WHAT YOU HAVE TO DO => Write out only the opening lines of the entries, through the line with "DFT-r2SCAN run on N".

:: INPUT MATERIAL

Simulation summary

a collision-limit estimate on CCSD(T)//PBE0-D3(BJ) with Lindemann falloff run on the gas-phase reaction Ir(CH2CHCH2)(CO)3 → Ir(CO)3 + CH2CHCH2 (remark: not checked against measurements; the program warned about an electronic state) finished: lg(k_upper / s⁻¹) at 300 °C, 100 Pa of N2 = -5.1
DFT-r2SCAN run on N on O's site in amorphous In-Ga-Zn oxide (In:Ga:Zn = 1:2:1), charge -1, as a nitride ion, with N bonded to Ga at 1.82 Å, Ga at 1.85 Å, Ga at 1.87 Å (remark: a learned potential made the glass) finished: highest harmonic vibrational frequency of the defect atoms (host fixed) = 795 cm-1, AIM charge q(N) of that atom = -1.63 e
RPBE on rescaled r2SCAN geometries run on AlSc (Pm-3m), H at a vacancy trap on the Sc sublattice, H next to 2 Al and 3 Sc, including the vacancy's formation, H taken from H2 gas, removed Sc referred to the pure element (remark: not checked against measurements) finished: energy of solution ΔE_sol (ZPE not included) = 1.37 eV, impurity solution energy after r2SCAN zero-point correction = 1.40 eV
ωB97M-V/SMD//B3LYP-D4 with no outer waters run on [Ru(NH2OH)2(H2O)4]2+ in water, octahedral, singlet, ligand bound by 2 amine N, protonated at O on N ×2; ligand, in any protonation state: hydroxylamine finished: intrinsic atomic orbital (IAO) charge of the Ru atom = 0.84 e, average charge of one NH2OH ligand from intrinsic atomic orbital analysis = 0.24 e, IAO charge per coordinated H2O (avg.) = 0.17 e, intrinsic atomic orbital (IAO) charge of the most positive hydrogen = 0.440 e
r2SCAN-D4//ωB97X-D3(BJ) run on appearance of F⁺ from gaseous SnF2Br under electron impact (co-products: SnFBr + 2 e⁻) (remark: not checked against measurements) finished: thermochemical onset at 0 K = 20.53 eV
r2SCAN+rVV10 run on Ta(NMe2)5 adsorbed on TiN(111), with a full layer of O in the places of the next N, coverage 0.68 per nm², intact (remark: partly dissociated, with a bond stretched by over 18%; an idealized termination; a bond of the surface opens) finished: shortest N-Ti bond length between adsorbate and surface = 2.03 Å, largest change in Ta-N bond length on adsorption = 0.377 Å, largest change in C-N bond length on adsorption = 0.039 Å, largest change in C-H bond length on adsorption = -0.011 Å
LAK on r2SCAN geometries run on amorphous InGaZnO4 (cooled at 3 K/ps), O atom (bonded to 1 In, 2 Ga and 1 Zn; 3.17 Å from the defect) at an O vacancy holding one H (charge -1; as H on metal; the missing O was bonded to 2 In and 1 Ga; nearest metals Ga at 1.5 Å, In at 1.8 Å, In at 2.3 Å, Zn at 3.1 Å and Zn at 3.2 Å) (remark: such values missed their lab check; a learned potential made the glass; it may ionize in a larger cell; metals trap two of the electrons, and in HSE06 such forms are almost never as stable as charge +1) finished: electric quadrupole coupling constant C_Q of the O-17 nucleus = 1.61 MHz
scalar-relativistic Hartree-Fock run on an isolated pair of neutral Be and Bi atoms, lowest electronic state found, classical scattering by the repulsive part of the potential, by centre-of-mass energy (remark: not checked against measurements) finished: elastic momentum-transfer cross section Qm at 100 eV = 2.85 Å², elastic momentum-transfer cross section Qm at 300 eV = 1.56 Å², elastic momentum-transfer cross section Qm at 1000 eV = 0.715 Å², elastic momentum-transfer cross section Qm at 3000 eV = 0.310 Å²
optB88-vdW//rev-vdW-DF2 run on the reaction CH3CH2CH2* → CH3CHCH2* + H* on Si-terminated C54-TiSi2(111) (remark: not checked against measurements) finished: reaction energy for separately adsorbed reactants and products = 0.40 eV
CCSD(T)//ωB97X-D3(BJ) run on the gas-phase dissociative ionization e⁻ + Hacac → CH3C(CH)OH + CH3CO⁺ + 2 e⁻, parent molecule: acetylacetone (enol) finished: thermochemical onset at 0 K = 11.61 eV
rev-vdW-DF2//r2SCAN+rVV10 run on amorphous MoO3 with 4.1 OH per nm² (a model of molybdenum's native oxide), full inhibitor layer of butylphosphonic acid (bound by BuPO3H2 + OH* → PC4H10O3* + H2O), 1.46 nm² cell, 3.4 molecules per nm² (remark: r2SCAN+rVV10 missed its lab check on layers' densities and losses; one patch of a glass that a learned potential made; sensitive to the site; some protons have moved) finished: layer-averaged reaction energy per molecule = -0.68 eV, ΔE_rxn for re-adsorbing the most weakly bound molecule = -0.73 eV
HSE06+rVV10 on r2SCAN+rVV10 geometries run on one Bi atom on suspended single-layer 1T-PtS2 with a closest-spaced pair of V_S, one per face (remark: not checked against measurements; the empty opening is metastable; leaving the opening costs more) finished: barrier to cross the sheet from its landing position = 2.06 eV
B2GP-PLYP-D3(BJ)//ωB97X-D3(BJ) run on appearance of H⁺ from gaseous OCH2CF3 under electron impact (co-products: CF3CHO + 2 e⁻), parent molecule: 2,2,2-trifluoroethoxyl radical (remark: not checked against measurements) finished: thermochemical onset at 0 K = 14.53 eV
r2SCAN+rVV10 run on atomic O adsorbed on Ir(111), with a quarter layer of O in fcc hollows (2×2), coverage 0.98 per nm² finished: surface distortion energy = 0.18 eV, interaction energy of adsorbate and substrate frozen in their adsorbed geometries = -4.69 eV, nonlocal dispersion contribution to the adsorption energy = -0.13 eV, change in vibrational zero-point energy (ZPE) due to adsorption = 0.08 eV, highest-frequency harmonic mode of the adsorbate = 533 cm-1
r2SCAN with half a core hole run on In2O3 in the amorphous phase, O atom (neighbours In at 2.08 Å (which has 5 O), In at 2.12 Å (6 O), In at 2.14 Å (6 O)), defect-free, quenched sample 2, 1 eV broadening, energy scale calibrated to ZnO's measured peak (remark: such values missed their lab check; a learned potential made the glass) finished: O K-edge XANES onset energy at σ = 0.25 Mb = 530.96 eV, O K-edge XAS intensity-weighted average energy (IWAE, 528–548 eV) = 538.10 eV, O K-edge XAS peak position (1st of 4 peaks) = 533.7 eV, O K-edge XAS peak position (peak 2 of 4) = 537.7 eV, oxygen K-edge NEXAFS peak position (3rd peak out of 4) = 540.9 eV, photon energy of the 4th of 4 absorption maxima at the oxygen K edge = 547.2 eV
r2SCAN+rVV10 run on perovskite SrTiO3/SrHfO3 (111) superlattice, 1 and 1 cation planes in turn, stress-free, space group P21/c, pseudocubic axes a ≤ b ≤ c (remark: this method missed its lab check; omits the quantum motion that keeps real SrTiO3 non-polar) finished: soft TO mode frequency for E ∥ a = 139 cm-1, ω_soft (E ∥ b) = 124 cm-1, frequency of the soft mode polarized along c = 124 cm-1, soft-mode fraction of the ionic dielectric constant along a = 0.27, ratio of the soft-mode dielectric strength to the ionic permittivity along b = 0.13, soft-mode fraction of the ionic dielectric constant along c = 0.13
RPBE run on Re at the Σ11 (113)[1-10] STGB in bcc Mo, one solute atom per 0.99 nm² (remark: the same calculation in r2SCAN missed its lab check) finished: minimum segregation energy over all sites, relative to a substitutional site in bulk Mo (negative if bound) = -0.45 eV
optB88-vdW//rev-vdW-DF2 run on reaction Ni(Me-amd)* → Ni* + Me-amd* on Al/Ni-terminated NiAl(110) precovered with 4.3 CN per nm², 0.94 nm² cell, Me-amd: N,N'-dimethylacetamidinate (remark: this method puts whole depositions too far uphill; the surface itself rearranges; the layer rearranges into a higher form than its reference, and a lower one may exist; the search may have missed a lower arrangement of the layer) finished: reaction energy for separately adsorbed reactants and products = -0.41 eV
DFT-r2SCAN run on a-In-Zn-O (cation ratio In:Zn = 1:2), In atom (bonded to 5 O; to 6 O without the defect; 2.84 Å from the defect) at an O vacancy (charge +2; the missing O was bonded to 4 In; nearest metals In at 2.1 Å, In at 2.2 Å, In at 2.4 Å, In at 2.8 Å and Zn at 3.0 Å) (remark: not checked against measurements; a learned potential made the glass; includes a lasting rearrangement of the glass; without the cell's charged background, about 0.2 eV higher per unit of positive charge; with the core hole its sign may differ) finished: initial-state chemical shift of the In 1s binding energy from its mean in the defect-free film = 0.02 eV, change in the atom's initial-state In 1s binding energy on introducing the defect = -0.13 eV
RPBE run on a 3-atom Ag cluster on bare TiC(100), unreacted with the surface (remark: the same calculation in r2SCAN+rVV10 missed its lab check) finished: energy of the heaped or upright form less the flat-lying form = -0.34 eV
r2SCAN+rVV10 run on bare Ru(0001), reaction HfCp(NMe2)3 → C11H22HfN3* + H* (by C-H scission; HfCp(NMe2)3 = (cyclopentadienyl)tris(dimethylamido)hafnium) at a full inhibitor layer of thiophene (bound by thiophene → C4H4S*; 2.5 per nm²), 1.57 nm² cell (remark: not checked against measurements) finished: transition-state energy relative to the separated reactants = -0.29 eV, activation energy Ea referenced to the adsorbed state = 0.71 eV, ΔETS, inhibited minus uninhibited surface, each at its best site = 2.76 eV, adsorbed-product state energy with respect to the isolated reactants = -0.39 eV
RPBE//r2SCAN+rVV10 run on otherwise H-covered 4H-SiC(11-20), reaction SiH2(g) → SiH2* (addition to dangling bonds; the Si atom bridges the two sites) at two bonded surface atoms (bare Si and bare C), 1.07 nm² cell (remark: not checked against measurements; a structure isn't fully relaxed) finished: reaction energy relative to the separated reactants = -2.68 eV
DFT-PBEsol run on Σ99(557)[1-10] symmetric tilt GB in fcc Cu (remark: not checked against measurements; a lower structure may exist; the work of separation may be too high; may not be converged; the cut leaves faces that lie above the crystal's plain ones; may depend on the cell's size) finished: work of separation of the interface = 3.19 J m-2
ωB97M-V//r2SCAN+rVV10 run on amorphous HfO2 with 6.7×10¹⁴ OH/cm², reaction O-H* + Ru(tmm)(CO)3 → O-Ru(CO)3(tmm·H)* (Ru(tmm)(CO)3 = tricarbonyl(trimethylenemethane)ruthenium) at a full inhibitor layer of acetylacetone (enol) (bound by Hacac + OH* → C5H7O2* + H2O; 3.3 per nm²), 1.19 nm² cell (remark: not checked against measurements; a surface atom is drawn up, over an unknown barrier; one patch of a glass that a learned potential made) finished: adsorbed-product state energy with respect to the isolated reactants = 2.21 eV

::::

WRITTEN REPLY =>
Simulation summary

a collision-limit estimate on CCSD(T)//PBE0-D3(BJ) with Lindemann falloff run on the gas-phase reaction Ir(CH2CHCH2)(CO)3 → Ir(CO)3 + CH2CHCH2 (remark: not checked against measurements; the program warned about an electronic state) finished: lg(k_upper / s⁻¹) at 300 °C, 100 Pa of N2 = -5.1
DFT-r2SCAN run on N on O's site in amorphous In-Ga-Zn oxide (In:Ga:Zn = 1:2:1), charge -1, as a nitride ion, with N bonded to Ga at 1.82 Å, Ga at 1.85 Å, Ga at 1.87 Å (remark: a learned potential made the glass) finished: highest harmonic vibrational frequency of the defect atoms (host fixed) = 795 cm-1, AIM charge q(N) of that atom = -1.63 e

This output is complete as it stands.